Beginning at the line containing "CaInVF6 (No. 149)" in the material below and ending at the line containing "PtTeSe4, substitutional Li", return each line exactly and add nothing.

━━━━━━━━

YPdBC, (100) film, about 9 Å thick (on the ordered crystal's own axes), with Rh for the outermost Pd by PBEsol -> density of states within about 0.2 eV of the Fermi level 0.317 states/eV per atom
Ti2WCu4Al (No. 11) by r²SCAN -> volume 14 Å³ per atom
ThSb, film with its surfaces parallel to the (110) planes, about 11 Å thick, with Gd for the outermost Th by HISS -> net magnetic moment 2.0 μB per atom
Pb2SSe (No. 6), neutral Pb monovacancy (site 1 of 6), 24-atom cell, from the pure elements by r²SCAN (remark: doubtful) -> formation energy 2.5 eV
MnTeMoO6, substitutional Cl on the O site (3-fold site) in a sheet, 1 in 24 by PBEsol (remark: not the ground state; doubtful: the cells may differ in a second way, such as a distortion that only some of them made, so their differences needn't come from the stated change) -> mean distance from the doped site to its 3 nearest neighbours 2.475 Å
CaInVF6 (No. 149) by PBEsol -> largest spin moment on one atom 1.606 μB
omega-phase Ti, substitutional Li (14-fold site), 2.78% Li by r²SCAN -> lattice constant a 4.551 Å, lattice constant c 2.830 Å, mean distance from the doped site to its 14 nearest neighbours 2.972 Å, change in volume per atom -0.538 %
BaPt3 (No. 12), substitutional Ca on the Ba site (20-fold site), 1 in 9 by PBEsol -> density of states within about 0.4 eV of the Fermi level 0.573 states/eV per atom
RuIrCo3, film with its surfaces parallel to the (010) planes, about 7 Å thick (on the ordered crystal's own axes) by r²SCAN -> density of states within about 0.2 eV of the Fermi level 0.995 states/eV per atom, spin polarisation near the Fermi level -15.21 %, largest spin moment on one atom 2.123 μB
PtTeSe4, substitutional Li on the Pt site in a sheet, 25% Li by r2SCAN+SOC (remark: doubtful) -> work function 5.5 eV
In2Ga2SSe3 (No. 156) by rVV10 -> calculated gap between filled and empty levels 0.173 eV
Pt6Pd2Cu (No. 187) by SevenNet-0 (machine-learned potential) -> formation energy 0.0 eV per atom
SrMnF5 (No. 15) by WC (remark: not the ground state) -> largest spin moment on one atom 3.641 μB
CaSn2Bi2 (No. 166), (10-11) surface, 7.7 Å film by r²SCAN (remark: doubtful) -> density of states within about 0.2 eV of the Fermi level 0.434 states/eV per atom
Hf3TaSiC (No. 39) by PET-MAD-S 1.6 (machine-learned potential) -> shear modulus (Hill average) 104.4 GPa, Young's modulus (Hill average) 257.3 GPa, highest zone-centre vibration of the computed cell 448.9 cm⁻¹, Poisson's ratio (Hill average) 0.233, longitudinal speed of sound in a polycrystal 4.782 km/s, transverse speed of sound in a polycrystal 2.823 km/s
CoPt3 (No. 139), (100) surface, 7.6 Å film by HSE06 (remark: doubtful: it includes the strain energy of another functional's geometry) -> surface energy 1.8 J/m²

━━━━━━━━

Completed exercise
CaInVF6 (No. 149) by PBEsol -> largest spin moment on one atom 1.606 μB
omega-phase Ti, substitutional Li (14-fold site), 2.78% Li by r²SCAN -> lattice constant a 4.551 Å, lattice constant c 2.830 Å, mean distance from the doped site to its 14 nearest neighbours 2.972 Å, change in volume per atom -0.538 %
BaPt3 (No. 12), substitutional Ca on the Ba site (20-fold site), 1 in 9 by PBEsol -> density of states within about 0.4 eV of the Fermi level 0.573 states/eV per atom
RuIrCo3, film with its surfaces parallel to the (010) planes, about 7 Å thick (on the ordered crystal's own axes) by r²SCAN -> density of states within about 0.2 eV of the Fermi level 0.995 states/eV per atom, spin polarisation near the Fermi level -15.21 %, largest spin moment on one atom 2.123 μB
PtTeSe4, substitutional Li on the Pt site in a sheet, 25% Li by r2SCAN+SOC (remark: doubtful) -> work function 5.5 eV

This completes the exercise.